WHAT THE EXERCISE ASKS
Begin at the line with "(P42/mnm): r2SCAN magnetization M 0.00 μB/atom" and return each line through the final one of the listing below, exactly as written.

==================================================

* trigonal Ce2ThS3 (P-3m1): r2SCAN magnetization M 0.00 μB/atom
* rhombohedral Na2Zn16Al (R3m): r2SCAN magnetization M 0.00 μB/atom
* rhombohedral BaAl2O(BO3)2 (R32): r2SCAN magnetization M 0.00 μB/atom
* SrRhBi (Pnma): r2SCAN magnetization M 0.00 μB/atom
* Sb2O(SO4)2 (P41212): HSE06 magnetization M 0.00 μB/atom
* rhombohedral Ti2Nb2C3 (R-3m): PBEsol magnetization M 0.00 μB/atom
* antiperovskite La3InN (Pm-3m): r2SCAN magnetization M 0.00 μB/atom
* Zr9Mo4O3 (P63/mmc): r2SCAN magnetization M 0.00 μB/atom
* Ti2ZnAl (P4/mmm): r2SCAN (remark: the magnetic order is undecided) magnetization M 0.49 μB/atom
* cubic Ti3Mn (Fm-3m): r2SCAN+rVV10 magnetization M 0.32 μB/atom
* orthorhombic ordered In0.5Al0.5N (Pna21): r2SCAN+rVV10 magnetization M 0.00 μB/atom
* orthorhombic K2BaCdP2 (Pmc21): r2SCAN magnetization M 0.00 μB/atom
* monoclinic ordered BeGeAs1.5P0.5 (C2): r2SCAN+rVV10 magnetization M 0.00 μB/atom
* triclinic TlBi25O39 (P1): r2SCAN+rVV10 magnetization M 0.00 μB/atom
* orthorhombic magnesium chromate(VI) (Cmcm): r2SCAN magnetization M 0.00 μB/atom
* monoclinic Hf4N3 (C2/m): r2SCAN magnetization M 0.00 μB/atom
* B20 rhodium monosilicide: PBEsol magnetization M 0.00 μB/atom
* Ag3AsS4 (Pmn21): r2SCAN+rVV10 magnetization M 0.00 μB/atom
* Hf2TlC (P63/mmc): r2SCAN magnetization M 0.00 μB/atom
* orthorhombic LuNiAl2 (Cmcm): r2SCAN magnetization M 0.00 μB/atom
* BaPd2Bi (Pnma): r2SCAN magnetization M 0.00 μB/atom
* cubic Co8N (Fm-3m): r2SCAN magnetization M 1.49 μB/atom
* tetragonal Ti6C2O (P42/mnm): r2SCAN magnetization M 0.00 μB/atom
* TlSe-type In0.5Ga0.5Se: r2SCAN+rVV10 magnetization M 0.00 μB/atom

==================================================

ANSWER TO THIS EXERCISE
* tetragonal Ti6C2O (P42/mnm): r2SCAN magnetization M 0.00 μB/atom
* TlSe-type In0.5Ga0.5Se: r2SCAN+rVV10 magnetization M 0.00 μB/atom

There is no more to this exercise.